### What to work on
Give back each line of the listing below that contains the string "center".
========
Fm-3m Ca(100) on Pmn21 Cu2HgSiSe4(010) was studied in ML-r2SCAN+rVV10 (remark: this method failed a lab check), where its work of separation equals 2.31 J/m².
Within ML-r2SCAN with HSE06 band edges, C on Ge's site in Ca4GeP4 (space group P42/nmc) (in the growth that favours it most) (remark: further charges may be stable) is found to have a formation energy with Fermi level in mid gap of 2.10 eV.
orthorhombic BeXeF₂ (space group #20) was studied in ML-r2SCAN+rVV10, where its hole mass equals 1.87 m_e.
orthorhombic SrZn₂S₃ (space group #44) was studied in ML-DFT (r2SCAN), where its shear modulus equals 21.0 GPa.
cubic NiSiP (space group #198) was studied in ML-DFT (r2SCAN) (remark: without LO-TO splitting), where its highest zone-center phonon frequency equals 444 cm⁻¹.
Within ML-r2SCAN+rVV10, the (001) surface of Mg2Sc2O5 (space group Pnma) is found to have an ionization potential of 6.27 eV.
Within ML-DFT (r2SCAN), monoclinic AuLuNiSe₃ (space group #12) is found to have a formation energy of -0.88 eV per atom.
Within ML-hybrid DFT (HSE06), Rb2Al2Si3O10 (space group Fdd2) is found to have an estimated band gap of 6.50 eV.
Within ML-DFT (r2SCAN), rhombohedral Sr₈Zn₃Cu₂₀Si₁₂ (space group #146) is found to have an estimated band gap of 0.00 eV.
Within ML-r2SCAN+rVV10 with HSE06 band edges, the P6₃/mmc Ti(101̄1)/Pna2₁ ZnGeN₂(100) contact (remark: this method failed a lab check) is found to have an electron barrier of 0.80 eV.
Within ML-r2SCAN+rVV10, NbTe₂Br₂ in bilayer form (remark: this method failed a lab check) is found to have a work of separation of 0.239 J/m².
Within ML-PBEsol+U, BaLa2Cu2O6 (space group I4/mmm) (remark: without LO-TO splitting) is found to have a highest zone-center phonon frequency of 575 cm⁻¹.
Within ML-r2SCAN+rVV10, rhombohedral Cs₃Y₃ZrS₈(011̄2) surface (space group #166) is found to have an ionization potential of 4.81 eV.
Within ML-hybrid DFT (HSE06), monoclinic NiTi₃O₇ (space group #9) is found to have a static dielectric constant of 39.5.
Interstitial Bi diffusion in triclinic Na₄BiIn₃S₈ (space group #2) (ion charge: 1, path: the easiest) was studied in ML-HSE06 on a learned potential's paths, where its migration barrier equals 0.81 eV.
orthorhombic Y₃In₅ (space group #63) was studied in ML-r2SCAN+rVV10, where its formation energy equals -0.61 eV per atom.
Within ML-r2SCAN on a learned potential's paths, Mn migration by the vacancy mechanism in HfMnAg2 (space group Cmmm) (path: the easiest) is found to have a migration barrier of 0.89 eV.
Within ML-r2SCAN+rVV10, a-(La₂O₃)₀.₄₃₉(Bi₂O₃)₀.₁₈₇(HfO₂)₀.₃₇₄ (remark: a learned potential made the glass) is found to have a formation energy of -3.19 eV/atom.
Within ML-hybrid DFT (HSE06), CuSnO3 (space group Ibca) is found to have a static dielectric constant of 10.4.
Within ML-DFT (r2SCAN), cubic Ti₄Ta₃N₈ (space group #212) is found to have an estimated band gap of 0.00 eV.
Al₀.₅In₀.₅As/In₀.₃₁₂₅Al₀.₆₈₇₅As₀.₅₆₂₅Sb₀.₄₃₇₅, pseudomorphic on In₀.₆₂₅Al₀.₃₇₅As(001) was studied in ML-HSE06 with spin–orbit coupling (remark: this method failed a lab check), where its electron barrier from the first layer into the second equals 0.47 eV.
Within an ML model of a learned potential, a-Ga₁₉As₆Sb₅Se₆₀S₁₀ is found to have a density of 4.40 g/cm³.
orthorhombic barium zincate (BaZnO₂) (space group #63) was studied in ML-hybrid DFT (HSE06), where its electronic permittivity equals 3.81.
Sc5CuAg4 (space group P1) was studied in ML-DFT (r2SCAN), where its shear modulus equals 32.3 GPa.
========
### Solution below
cubic NiSiP (space group #198) was studied in ML-DFT (r2SCAN) (remark: without LO-TO splitting), where its highest zone-center phonon frequency equals 444 cm⁻¹.
Within ML-PBEsol+U, BaLa2Cu2O6 (space group I4/mmm) (remark: without LO-TO splitting) is found to have a highest zone-center phonon frequency of 575 cm⁻¹.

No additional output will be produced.